== Problem details ==
Please take the lines from the one holding "α-quartz SiO2 |" through the one holding "O substituting for" in the data below and copy them exactly.

== Supplied data ==
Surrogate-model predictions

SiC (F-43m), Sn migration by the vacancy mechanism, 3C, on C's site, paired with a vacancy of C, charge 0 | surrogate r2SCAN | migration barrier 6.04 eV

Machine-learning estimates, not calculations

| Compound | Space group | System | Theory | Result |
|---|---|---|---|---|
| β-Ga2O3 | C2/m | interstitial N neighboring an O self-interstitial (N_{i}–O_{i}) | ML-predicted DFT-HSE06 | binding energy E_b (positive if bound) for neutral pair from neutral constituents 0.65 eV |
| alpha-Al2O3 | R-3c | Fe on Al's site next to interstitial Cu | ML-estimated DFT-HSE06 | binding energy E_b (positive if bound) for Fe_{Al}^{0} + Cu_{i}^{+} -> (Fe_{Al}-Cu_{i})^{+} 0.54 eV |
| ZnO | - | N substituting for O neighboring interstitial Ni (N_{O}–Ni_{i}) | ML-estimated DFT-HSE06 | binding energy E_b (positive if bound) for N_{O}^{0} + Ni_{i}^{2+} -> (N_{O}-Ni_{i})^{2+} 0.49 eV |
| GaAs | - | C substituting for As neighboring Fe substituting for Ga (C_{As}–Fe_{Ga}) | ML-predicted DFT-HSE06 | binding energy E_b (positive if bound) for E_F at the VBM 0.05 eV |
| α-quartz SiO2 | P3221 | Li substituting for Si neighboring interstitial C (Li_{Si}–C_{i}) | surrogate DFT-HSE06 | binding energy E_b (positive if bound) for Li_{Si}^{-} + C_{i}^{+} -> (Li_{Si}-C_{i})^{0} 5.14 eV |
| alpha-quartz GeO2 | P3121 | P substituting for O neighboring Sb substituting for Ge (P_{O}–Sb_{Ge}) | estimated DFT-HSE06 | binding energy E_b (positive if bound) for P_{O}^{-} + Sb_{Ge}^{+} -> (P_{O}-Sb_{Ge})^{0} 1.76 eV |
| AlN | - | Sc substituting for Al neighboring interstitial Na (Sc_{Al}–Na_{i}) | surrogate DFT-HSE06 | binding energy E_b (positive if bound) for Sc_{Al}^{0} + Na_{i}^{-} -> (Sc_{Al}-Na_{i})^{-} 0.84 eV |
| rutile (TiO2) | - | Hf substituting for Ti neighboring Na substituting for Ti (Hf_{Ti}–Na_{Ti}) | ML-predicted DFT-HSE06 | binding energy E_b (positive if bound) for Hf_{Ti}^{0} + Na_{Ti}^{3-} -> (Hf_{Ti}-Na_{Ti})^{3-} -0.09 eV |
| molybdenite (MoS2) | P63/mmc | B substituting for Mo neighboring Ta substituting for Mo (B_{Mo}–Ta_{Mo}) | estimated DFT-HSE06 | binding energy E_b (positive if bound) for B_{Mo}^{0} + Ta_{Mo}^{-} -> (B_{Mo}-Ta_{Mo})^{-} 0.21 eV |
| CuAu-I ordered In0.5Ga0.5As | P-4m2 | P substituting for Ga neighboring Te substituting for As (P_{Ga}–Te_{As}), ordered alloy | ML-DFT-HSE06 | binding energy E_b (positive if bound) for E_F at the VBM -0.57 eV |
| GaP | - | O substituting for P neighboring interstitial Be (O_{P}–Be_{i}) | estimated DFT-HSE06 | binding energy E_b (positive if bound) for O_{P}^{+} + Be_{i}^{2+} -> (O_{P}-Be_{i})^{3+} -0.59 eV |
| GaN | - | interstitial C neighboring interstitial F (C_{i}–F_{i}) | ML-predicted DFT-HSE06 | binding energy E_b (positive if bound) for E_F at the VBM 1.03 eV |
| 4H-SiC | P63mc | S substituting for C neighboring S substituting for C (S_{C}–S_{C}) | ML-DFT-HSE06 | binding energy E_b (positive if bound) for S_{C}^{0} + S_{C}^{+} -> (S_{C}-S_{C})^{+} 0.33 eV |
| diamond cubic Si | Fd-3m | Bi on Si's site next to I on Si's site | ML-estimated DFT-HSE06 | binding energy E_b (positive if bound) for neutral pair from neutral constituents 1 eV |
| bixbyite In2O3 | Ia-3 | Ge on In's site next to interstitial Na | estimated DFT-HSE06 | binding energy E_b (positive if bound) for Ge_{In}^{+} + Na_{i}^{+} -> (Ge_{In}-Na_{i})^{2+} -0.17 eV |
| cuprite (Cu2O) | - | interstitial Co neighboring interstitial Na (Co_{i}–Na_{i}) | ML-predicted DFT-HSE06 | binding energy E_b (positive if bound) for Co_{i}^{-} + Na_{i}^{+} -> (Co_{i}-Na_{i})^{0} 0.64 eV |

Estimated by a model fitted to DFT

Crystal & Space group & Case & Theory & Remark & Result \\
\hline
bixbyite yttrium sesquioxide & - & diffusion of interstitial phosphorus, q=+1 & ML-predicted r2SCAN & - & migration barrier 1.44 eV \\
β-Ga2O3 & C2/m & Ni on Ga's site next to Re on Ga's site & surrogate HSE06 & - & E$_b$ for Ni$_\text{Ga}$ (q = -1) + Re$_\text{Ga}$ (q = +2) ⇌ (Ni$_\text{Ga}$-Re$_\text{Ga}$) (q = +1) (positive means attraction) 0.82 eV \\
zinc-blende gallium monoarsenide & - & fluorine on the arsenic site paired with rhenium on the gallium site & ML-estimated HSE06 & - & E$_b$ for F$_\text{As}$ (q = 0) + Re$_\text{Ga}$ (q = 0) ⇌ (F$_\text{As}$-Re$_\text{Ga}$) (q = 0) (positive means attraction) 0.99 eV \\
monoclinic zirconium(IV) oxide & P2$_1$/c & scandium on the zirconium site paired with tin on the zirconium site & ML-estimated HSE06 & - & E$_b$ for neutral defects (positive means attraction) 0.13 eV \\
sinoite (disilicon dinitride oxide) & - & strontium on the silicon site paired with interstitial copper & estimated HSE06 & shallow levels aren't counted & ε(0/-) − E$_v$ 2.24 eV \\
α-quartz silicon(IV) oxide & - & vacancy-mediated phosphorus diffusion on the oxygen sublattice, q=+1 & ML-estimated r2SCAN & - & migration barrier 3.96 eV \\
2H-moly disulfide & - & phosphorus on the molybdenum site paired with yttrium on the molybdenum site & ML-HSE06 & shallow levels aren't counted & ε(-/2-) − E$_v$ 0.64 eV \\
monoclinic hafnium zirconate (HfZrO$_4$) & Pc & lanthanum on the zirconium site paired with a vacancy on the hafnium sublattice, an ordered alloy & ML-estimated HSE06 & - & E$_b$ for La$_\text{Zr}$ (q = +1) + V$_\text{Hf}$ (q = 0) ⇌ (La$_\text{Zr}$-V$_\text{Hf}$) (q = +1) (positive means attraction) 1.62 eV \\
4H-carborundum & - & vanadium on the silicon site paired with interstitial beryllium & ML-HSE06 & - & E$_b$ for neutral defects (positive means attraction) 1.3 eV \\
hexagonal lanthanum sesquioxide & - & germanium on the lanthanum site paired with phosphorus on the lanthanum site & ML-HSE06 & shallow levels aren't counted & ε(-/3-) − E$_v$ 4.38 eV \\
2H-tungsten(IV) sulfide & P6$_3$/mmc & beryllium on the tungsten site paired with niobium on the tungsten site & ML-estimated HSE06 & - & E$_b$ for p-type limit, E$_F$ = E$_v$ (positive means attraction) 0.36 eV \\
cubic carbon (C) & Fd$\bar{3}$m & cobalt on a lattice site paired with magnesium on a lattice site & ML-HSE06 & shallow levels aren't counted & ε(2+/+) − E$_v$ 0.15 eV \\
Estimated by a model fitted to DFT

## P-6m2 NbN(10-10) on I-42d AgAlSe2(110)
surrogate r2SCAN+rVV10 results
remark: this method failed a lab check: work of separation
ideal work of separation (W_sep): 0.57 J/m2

== Response area ==
| α-quartz SiO2 | P3221 | Li substituting for Si neighboring interstitial C (Li_{Si}–C_{i}) | surrogate DFT-HSE06 | binding energy E_b (positive if bound) for Li_{Si}^{-} + C_{i}^{+} -> (Li_{Si}-C_{i})^{0} 5.14 eV |
| alpha-quartz GeO2 | P3121 | P substituting for O neighboring Sb substituting for Ge (P_{O}–Sb_{Ge}) | estimated DFT-HSE06 | binding energy E_b (positive if bound) for P_{O}^{-} + Sb_{Ge}^{+} -> (P_{O}-Sb_{Ge})^{0} 1.76 eV |
| AlN | - | Sc substituting for Al neighboring interstitial Na (Sc_{Al}–Na_{i}) | surrogate DFT-HSE06 | binding energy E_b (positive if bound) for Sc_{Al}^{0} + Na_{i}^{-} -> (Sc_{Al}-Na_{i})^{-} 0.84 eV |
| rutile (TiO2) | - | Hf substituting for Ti neighboring Na substituting for Ti (Hf_{Ti}–Na_{Ti}) | ML-predicted DFT-HSE06 | binding energy E_b (positive if bound) for Hf_{Ti}^{0} + Na_{Ti}^{3-} -> (Hf_{Ti}-Na_{Ti})^{3-} -0.09 eV |
| molybdenite (MoS2) | P63/mmc | B substituting for Mo neighboring Ta substituting for Mo (B_{Mo}–Ta_{Mo}) | estimated DFT-HSE06 | binding energy E_b (positive if bound) for B_{Mo}^{0} + Ta_{Mo}^{-} -> (B_{Mo}-Ta_{Mo})^{-} 0.21 eV |
| CuAu-I ordered In0.5Ga0.5As | P-4m2 | P substituting for Ga neighboring Te substituting for As (P_{Ga}–Te_{As}), ordered alloy | ML-DFT-HSE06 | binding energy E_b (positive if bound) for E_F at the VBM -0.57 eV |
| GaP | - | O substituting for P neighboring interstitial Be (O_{P}–Be_{i}) | estimated DFT-HSE06 | binding energy E_b (positive if bound) for O_{P}^{+} + Be_{i}^{2+} -> (O_{P}-Be_{i})^{3+} -0.59 eV |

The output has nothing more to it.